Task to complete.
What you need to produce from the material below is an exact transcription of the lines from the one with "0.99 J/m² |" through the one with "0.28 J/m² |", both included, and no other line.

Source records.
- Opening Delimiter -
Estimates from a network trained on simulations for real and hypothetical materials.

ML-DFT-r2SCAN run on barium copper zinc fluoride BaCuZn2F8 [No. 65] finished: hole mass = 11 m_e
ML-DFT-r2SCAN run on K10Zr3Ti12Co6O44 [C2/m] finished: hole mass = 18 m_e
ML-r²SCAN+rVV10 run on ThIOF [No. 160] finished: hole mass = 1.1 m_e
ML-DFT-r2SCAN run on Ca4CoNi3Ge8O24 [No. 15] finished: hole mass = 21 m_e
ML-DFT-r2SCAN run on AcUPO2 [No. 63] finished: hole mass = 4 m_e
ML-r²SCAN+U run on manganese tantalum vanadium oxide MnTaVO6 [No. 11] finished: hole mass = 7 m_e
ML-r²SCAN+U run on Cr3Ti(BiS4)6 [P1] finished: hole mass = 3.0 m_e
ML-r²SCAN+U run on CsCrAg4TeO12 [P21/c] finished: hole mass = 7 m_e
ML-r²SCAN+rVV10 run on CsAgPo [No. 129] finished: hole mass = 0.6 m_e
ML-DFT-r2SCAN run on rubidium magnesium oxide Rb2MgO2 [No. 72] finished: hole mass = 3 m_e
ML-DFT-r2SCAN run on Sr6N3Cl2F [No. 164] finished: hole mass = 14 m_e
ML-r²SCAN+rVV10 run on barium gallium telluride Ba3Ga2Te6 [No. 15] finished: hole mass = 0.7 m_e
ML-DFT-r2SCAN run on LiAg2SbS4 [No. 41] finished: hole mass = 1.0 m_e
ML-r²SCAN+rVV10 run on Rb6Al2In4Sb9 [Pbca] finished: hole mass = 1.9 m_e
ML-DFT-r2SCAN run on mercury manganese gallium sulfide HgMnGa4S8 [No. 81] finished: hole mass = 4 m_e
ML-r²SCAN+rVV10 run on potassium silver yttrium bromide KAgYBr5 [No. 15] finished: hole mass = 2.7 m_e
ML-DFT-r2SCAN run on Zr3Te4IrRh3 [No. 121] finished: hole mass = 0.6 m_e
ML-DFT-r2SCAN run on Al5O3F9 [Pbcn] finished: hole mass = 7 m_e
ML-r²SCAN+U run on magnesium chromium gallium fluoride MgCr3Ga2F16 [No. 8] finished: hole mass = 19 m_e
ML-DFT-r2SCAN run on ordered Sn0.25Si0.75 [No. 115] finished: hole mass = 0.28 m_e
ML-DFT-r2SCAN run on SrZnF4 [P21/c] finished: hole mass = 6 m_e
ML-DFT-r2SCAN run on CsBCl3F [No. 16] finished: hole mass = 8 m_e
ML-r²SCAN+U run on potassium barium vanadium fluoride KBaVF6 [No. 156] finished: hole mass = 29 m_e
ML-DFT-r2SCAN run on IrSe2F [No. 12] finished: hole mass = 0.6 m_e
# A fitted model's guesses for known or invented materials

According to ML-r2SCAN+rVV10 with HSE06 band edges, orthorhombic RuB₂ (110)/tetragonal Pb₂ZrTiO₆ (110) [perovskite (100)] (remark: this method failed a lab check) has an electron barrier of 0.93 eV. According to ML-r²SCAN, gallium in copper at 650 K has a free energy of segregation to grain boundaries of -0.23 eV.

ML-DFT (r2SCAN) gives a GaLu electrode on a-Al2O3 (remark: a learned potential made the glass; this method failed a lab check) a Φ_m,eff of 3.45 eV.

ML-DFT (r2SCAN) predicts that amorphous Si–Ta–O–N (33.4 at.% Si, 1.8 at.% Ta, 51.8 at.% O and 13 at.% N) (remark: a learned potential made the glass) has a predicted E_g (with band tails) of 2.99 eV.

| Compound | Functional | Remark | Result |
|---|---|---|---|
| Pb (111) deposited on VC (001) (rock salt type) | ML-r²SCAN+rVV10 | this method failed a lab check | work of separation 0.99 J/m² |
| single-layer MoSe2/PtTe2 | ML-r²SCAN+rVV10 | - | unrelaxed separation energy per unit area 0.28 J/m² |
- Closing Delimiter -
- Opening Delimiter -
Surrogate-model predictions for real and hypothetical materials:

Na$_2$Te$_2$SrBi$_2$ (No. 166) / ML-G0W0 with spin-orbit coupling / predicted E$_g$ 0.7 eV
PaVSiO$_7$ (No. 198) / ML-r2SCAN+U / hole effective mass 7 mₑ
- Closing Delimiter -
Finished exercise.
| Pb (111) deposited on VC (001) (rock salt type) | ML-r²SCAN+rVV10 | this method failed a lab check | work of separation 0.99 J/m² |
| single-layer MoSe2/PtTe2 | ML-r²SCAN+rVV10 | - | unrelaxed separation energy per unit area 0.28 J/m² |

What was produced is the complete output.